● **Required action**: Which lines of the records contain "functional"? Collect every one of them.

=======

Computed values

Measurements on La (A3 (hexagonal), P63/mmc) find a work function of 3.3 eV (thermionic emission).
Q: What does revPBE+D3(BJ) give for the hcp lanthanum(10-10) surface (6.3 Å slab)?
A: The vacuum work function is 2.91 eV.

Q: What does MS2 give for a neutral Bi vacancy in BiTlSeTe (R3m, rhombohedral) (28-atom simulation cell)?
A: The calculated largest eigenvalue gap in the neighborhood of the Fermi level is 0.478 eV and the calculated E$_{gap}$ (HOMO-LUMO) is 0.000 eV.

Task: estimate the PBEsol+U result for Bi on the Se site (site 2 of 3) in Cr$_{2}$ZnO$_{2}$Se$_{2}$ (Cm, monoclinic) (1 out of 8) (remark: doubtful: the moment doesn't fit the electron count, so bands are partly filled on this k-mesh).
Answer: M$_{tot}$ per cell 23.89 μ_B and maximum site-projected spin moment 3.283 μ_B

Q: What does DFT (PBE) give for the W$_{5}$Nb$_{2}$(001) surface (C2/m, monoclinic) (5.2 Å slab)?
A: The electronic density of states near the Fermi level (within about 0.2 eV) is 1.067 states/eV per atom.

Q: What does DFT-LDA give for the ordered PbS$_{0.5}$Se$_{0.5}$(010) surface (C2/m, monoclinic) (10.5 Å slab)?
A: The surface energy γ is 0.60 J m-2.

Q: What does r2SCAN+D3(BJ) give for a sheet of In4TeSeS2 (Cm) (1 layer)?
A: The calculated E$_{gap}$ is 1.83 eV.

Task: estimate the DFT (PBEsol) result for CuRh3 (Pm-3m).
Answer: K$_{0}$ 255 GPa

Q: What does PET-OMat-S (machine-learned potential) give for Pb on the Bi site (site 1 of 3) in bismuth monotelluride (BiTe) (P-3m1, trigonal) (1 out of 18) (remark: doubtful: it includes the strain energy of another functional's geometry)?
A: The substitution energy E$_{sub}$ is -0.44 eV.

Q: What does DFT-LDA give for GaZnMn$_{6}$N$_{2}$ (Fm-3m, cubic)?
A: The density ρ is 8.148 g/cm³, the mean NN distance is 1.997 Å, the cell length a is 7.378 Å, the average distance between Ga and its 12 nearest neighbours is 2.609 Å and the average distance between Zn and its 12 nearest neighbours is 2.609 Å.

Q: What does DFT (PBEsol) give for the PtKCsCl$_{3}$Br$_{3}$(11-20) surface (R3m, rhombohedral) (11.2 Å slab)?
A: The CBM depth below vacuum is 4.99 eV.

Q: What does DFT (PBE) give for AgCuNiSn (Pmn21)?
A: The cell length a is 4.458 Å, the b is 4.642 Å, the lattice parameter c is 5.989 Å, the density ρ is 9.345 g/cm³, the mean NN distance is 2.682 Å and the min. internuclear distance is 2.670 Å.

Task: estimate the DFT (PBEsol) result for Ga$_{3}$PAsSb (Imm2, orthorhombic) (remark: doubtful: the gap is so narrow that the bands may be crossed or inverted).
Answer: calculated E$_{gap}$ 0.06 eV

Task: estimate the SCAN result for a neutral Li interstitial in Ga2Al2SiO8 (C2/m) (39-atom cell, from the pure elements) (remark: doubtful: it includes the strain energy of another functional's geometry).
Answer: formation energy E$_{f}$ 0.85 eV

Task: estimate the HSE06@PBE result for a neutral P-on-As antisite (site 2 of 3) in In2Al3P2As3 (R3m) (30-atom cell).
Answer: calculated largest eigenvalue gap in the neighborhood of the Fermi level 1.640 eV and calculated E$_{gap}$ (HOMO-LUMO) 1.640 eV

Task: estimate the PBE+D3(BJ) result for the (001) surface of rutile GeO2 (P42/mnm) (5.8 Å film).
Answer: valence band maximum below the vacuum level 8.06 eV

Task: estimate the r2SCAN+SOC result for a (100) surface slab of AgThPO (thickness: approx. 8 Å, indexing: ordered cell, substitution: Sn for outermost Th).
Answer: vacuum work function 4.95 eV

=======

● **Response to the task**:
Q: What does PET-OMat-S (machine-learned potential) give for Pb on the Bi site (site 1 of 3) in bismuth monotelluride (BiTe) (P-3m1, trigonal) (1 out of 18) (remark: doubtful: it includes the strain energy of another functional's geometry)?
Task: estimate the SCAN result for a neutral Li interstitial in Ga2Al2SiO8 (C2/m) (39-atom cell, from the pure elements) (remark: doubtful: it includes the strain energy of another functional's geometry).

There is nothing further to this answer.